PROBLEM: Beginning with the first line of the data below, set down each line exactly through the line that contains "H 9.523 9.436 30.466".

EXERCISE DATA START

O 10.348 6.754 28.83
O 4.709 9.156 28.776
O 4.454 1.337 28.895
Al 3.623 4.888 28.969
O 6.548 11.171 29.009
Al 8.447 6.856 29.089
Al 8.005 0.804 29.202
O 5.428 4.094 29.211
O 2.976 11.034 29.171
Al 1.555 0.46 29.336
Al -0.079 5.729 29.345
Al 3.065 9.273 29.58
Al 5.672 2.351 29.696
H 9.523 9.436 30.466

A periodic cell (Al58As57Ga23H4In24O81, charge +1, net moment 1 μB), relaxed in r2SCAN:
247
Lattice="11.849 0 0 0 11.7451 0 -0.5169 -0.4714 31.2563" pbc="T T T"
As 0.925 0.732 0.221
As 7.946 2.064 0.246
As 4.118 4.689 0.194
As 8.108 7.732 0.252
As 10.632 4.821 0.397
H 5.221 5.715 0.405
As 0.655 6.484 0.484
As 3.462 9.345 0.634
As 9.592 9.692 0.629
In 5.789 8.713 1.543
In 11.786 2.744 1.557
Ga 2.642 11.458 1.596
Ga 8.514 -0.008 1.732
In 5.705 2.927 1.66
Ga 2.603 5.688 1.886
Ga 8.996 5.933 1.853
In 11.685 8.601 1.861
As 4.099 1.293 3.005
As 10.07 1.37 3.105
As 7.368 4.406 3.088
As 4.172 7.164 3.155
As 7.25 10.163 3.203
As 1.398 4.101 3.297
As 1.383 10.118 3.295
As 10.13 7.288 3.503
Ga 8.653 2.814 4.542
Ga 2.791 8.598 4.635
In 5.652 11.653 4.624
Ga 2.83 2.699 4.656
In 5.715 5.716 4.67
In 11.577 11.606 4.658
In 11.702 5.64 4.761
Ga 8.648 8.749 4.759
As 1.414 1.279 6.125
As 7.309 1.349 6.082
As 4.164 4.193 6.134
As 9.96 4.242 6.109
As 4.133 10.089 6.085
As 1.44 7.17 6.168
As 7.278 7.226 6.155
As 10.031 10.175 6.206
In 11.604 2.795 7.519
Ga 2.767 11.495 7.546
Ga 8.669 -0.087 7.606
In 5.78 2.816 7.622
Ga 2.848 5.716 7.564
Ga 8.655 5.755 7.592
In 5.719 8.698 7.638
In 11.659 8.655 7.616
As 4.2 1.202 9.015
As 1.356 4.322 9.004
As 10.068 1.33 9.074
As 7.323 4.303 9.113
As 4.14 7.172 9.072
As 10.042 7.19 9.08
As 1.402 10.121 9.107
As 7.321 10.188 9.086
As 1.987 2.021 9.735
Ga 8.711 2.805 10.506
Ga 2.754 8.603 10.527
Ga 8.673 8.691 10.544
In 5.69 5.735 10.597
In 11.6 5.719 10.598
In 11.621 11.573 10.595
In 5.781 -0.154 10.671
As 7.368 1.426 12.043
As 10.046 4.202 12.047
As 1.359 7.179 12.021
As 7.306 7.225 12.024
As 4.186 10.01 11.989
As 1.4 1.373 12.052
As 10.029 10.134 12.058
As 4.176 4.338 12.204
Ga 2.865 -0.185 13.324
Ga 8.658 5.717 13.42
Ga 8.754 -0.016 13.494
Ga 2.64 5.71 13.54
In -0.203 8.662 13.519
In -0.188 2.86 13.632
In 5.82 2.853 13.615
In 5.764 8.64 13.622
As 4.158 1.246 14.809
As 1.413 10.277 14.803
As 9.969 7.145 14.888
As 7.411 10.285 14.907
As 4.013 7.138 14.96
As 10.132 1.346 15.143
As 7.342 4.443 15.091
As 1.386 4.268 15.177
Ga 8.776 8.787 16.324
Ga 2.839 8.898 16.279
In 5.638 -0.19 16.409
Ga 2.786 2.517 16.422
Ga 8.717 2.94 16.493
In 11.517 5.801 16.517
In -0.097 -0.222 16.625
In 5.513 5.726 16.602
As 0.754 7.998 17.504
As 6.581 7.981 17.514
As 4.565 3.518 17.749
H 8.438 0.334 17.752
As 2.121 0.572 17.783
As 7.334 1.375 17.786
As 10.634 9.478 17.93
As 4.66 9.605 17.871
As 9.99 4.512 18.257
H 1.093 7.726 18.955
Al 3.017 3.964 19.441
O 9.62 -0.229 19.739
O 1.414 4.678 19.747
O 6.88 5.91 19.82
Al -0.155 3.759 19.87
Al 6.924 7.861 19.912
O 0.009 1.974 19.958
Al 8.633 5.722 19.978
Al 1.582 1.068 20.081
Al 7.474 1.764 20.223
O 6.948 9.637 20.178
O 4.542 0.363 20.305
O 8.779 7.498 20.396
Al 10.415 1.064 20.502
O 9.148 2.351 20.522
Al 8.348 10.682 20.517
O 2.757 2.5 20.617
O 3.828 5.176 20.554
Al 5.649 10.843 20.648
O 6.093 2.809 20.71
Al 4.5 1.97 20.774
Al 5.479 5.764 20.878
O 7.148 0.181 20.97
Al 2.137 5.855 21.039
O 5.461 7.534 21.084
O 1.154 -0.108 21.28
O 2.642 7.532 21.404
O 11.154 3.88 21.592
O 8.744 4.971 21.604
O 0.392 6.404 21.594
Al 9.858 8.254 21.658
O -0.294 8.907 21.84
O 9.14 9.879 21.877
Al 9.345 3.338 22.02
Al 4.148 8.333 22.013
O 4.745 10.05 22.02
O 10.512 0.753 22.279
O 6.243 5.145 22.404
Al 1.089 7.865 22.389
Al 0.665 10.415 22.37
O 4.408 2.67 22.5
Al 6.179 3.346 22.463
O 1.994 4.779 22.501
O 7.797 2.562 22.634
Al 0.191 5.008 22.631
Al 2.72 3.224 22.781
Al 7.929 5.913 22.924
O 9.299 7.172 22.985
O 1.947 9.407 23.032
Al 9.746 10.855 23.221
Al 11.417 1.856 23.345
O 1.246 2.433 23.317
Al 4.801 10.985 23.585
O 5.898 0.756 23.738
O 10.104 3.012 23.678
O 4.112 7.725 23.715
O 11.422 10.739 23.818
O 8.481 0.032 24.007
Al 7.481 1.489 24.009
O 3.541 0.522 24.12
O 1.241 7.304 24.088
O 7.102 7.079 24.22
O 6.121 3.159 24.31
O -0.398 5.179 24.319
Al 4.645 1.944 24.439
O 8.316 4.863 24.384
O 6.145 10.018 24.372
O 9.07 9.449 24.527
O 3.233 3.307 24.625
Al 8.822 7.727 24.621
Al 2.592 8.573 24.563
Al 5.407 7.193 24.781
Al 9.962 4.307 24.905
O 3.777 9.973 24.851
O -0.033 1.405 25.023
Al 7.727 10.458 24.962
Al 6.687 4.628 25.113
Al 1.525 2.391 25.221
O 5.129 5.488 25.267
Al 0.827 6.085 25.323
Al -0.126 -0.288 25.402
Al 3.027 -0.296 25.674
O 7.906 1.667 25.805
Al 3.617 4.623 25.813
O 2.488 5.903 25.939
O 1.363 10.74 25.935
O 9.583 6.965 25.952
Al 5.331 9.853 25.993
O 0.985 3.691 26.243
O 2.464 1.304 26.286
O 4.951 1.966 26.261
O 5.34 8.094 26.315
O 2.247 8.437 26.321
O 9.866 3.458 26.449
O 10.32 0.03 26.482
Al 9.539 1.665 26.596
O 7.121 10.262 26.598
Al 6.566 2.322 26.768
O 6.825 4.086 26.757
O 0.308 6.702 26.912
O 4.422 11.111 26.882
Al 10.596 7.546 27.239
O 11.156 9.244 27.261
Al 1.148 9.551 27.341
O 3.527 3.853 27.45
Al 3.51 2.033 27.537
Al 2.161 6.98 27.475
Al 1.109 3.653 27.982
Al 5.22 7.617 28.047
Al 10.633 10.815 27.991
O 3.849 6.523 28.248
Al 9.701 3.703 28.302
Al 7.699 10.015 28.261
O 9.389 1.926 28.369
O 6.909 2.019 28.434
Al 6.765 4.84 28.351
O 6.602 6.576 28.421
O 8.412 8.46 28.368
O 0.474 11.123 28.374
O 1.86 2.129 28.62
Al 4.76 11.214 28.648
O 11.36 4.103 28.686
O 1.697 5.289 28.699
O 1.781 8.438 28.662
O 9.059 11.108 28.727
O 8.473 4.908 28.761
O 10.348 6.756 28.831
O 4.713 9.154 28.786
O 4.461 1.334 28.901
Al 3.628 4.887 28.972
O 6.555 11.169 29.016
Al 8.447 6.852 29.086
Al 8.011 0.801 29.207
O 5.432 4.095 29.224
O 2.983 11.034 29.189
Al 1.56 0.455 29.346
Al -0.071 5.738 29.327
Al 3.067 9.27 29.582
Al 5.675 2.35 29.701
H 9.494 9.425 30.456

EXERCISE DATA END

RESULT:
O 10.348 6.754 28.83
O 4.709 9.156 28.776
O 4.454 1.337 28.895
Al 3.623 4.888 28.969
O 6.548 11.171 29.009
Al 8.447 6.856 29.089
Al 8.005 0.804 29.202
O 5.428 4.094 29.211
O 2.976 11.034 29.171
Al 1.555 0.46 29.336
Al -0.079 5.729 29.345
Al 3.065 9.273 29.58
Al 5.672 2.351 29.696
H 9.523 9.436 30.466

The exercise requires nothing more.